▶ Task description:
Write out again, exactly, the lines below starting at the one with "When PH2 on" and ending at the one with "We ran optB88-vdW//rev-vdW-DF2".

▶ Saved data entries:
------------------------------------------------------------
First-principles data

When NH2NH adsorbed on Mo(110) precovered with 5.3 Cl per nm² (1.12 nm² cell) is calculated with rev-vdW-DF2 (remark: this method missed its lab check on clean surfaces; the layer rearranges into a higher form than its reference, and a lower one may exist), the formation energy w.r.t. NH3(g) + H2(g) is 0.11 eV and the change in adsorption energy relative to the clean surface (positive = weaker binding) is 0.49 eV.

We ran HISS on interstitial F in amorphous InGaZnO4 (at a site where it rests at charge -1 as a fluoride ion, with F bonded to Ga at 1.93 Å, Zn at 2.01 Å, Zn at 2.29 Å, Fermi level at the conduction band minimum, against ½F2) (remark: a learned potential made the glass; not checked against measurements; one site in one model) and found that its defect formation energy E^f[X^q] for q = -1 is -4.19 eV.

When one added water molecule (whole or as two hydroxyls) in amorphous In-Zn oxide (In:Zn = 1:3) (at a site beside a void where it rests at charge 0 as two hydroxyls, with O bonded to Zn at 1.95 Å, In at 2.12 Å, and O bonded to Zn at 1.94 Å, Zn at 2.03 Å, In at 2.24 Å, Fermi level at the conduction band minimum, against water vapour) is calculated with r2SCAN (remark: a learned potential made the glass; not checked against measurements, and a related check on crystals missed; without dispersion; one site in one model), the defect formation energy E^f[X^q] for q = 0 is -0.79 eV.

When Ru(tmm)(CO)2 adsorbed on Ru(10-11) (tmm: trimethylenemethane) is calculated with optB88-vdW//rev-vdW-DF2 (remark: the same calculation in rev-vdW-DF2 missed its lab check), the ΔE_form (ref. Ru(s), CH4(g), H2O(g), H2(g)) is 4.49 eV.

When V_O near the a-Al2O3/a-InGaZn4O7 interface (5.0 Å into the amorphous InGaZn4O7 from interface 2, at a site bonded to 1 Ga + 3 In + 1 Zn, Fermi level at the VBM of amorphous InGaZn4O7, against O2 molecules) is calculated with HISS (remark: one site in one model; not checked against measurements), the E^f (q = +1) is 0.65 eV and the E^f (q = 0) is 3.50 eV.

When PH2 on Ni/Si-terminated NiSi(111) is calculated with optB88-vdW//rev-vdW-DF2 (remark: the same calculation in rev-vdW-DF2 missed its lab check), the formation energy w.r.t. PH3(g) + H2(g) is -1.01 eV.

We ran rev-vdW-DF2 on Zr(N(CH3)2)3 adsorbed on Si-terminated ZrSi2(021) (axes c < a < b) (remark: this method missed its lab check) and found that its ΔE_form (ref. Zr(s), CH4(g), NH3(g), H2(g)) is 2.11 eV.

We ran optB88-vdW//rev-vdW-DF2 on surface-bound CH3CH2CH2C on (10-11)-oriented hexagonal MoSi2 with silicon termination (remark: the same calculation in rev-vdW-DF2 missed its lab check) and found that its formation energy w.r.t. CH4(g) + H2(g) is 2.66 eV.

We ran DD-PBE0 on interstitial molecular O2 in amorphous In2O3 (at a site beside a void where it rests at charge 0 as a triplet O2 molecule, with O bonded to no metal, and O bonded to no metal, Fermi level at the conduction band minimum, against O2 gas) (remark: a learned potential made the glass; not checked against measurements, and a related check on crystals missed; without dispersion; one site in one model) and found that its defect formation energy E^f[X^q] for q = 0 is 0.88 eV, its defect formation energy E^f[X^q] for q = -1 is 0.26 eV and its defect formation energy E^f[X^q] for q = -2 is 0.26 eV.

We ran DD-PBE0 on a self-trapped-hole peroxide center with net charge +2 in amorphous Ga-Zn mixed oxide ([Ga]:[Zn] = 5:1) (on atoms within a few Å of an O site at the top of the valence band, originally bonded to Ga at 1.90 Å, Ga at 1.90 Å, Zn at 2.07 Å, Ga at 2.29 Å, Fermi level at the conduction band minimum, against the perfect film) (remark: a learned potential made the glass; not checked against measurements, and a related check on crystals missed; one site in one model) and found that its defect formation energy E^f[X^q] for q = +2 is 5.98 eV.

When SiHN(CH3)2 on Co/Si-terminated CoSi2(110) is calculated with rev-vdW-DF2 (remark: this method missed its lab check), the formation energy (gas-phase reference states: CH4, NH3, SiH4, H2) is 0.47 eV.

When N_O in amorphous In-Ga-Zn-O (In:Ga:Zn = 1:1:2) (at an O site originally bonded to Zn at 1.92 Å, Zn at 1.95 Å, In at 2.11 Å, Fermi level at the conduction band minimum, against ½N2 and ½O2) is calculated with DD-PBE0 (remark: a learned potential made the glass; not checked against measurements, and a related check on crystals missed; one site in one model), the defect formation energy E^f[X^q] for q = -1 is 3.55 eV.

When SiHN(CH3)2 adsorbed on Si-terminated C49-TiSi2(021) (axes a < c < b) is calculated with r2SCAN+rVV10//rev-vdW-DF2 (remark: the same calculation in rev-vdW-DF2 missed its lab check), the formation energy (gas-phase reference states: CH4, NH3, SiH4, H2) is 0.61 eV.

When interstitial O in amorphous In-Zn oxide (In:Zn = 1:1) (at a site where it rests at charge 0 as a peroxide ion, with O bonded to Zn at 2.04 Å, In at 2.19 Å, In at 2.21 Å, and O bonded to Zn at 2.16 Å, In at 2.23 Å, Fermi level at the conduction band minimum, against ½O2) is calculated with r2SCAN (remark: a learned potential made the glass; not checked against measurements, and a related check on crystals missed; a single hole may be bound too weakly; one site in one model), the defect formation energy E^f[X^q] for q = -1 is 0.12 eV.

We ran r2SCAN+rVV10//rev-vdW-DF2 on Ta(CH3OH)(NH2) adsorbed on N-terminated ε-TaN(10-11) (remark: the same calculation in rev-vdW-DF2 missed its lab check) and found that its formation energy with Ta(s), CH4(g), H2O(g), NH3(g) and H2(g) as reference species is -0.79 eV.

When an interstitial N2 molecule in amorphous In-Ga-Zn oxide (In:Ga:Zn = 1:2:1) (at a site beside a void where it rests at charge 0 as an N2 molecule, with N bonded to no metal, and N bonded to no metal, Fermi level at the conduction band minimum, against N2 gas) is calculated with HSE06 (remark: a learned potential made the glass; not checked against measurements; without dispersion; one site in one model), the defect formation energy E^f[X^q] for q = 0 is 1.06 eV.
------------------------------------------------------------
▶ Solution for this task:
When PH2 on Ni/Si-terminated NiSi(111) is calculated with optB88-vdW//rev-vdW-DF2 (remark: the same calculation in rev-vdW-DF2 missed its lab check), the formation energy w.r.t. PH3(g) + H2(g) is -1.01 eV.

We ran rev-vdW-DF2 on Zr(N(CH3)2)3 adsorbed on Si-terminated ZrSi2(021) (axes c < a < b) (remark: this method missed its lab check) and found that its ΔE_form (ref. Zr(s), CH4(g), NH3(g), H2(g)) is 2.11 eV.

We ran optB88-vdW//rev-vdW-DF2 on surface-bound CH3CH2CH2C on (10-11)-oriented hexagonal MoSi2 with silicon termination (remark: the same calculation in rev-vdW-DF2 missed its lab check) and found that its formation energy w.r.t. CH4(g) + H2(g) is 2.66 eV.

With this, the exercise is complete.